Task brief:
Nothing but the lines from the one with "P_O in BaCa2As6H6O21" through the final line of the entries below should be written out, each exactly as given.

Stored items:
────

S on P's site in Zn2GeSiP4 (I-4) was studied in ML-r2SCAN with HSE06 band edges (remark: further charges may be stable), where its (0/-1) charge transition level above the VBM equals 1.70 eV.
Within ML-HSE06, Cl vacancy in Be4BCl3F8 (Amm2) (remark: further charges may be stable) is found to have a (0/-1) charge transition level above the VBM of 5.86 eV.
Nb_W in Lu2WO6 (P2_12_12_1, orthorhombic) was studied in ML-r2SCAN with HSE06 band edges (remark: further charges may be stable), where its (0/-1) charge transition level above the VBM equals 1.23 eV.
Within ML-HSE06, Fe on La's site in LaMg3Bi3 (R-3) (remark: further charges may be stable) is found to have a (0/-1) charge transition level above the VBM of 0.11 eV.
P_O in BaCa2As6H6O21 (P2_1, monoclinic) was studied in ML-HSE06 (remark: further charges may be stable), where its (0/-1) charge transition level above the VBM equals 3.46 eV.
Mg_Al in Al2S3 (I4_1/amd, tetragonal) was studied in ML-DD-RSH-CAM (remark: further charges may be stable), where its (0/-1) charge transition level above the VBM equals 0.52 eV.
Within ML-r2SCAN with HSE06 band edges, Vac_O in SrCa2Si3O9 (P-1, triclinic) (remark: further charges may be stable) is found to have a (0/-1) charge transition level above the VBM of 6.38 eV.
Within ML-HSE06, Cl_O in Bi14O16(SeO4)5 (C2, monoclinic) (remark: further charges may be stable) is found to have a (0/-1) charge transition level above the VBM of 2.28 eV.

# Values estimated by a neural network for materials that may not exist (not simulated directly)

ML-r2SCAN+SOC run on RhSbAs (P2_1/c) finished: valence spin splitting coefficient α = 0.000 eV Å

────

Output of the task:
P_O in BaCa2As6H6O21 (P2_1, monoclinic) was studied in ML-HSE06 (remark: further charges may be stable), where its (0/-1) charge transition level above the VBM equals 3.46 eV.
Mg_Al in Al2S3 (I4_1/amd, tetragonal) was studied in ML-DD-RSH-CAM (remark: further charges may be stable), where its (0/-1) charge transition level above the VBM equals 0.52 eV.
Within ML-r2SCAN with HSE06 band edges, Vac_O in SrCa2Si3O9 (P-1, triclinic) (remark: further charges may be stable) is found to have a (0/-1) charge transition level above the VBM of 6.38 eV.
Within ML-HSE06, Cl_O in Bi14O16(SeO4)5 (C2, monoclinic) (remark: further charges may be stable) is found to have a (0/-1) charge transition level above the VBM of 2.28 eV.

# Values estimated by a neural network for materials that may not exist (not simulated directly)

ML-r2SCAN+SOC run on RhSbAs (P2_1/c) finished: valence spin splitting coefficient α = 0.000 eV Å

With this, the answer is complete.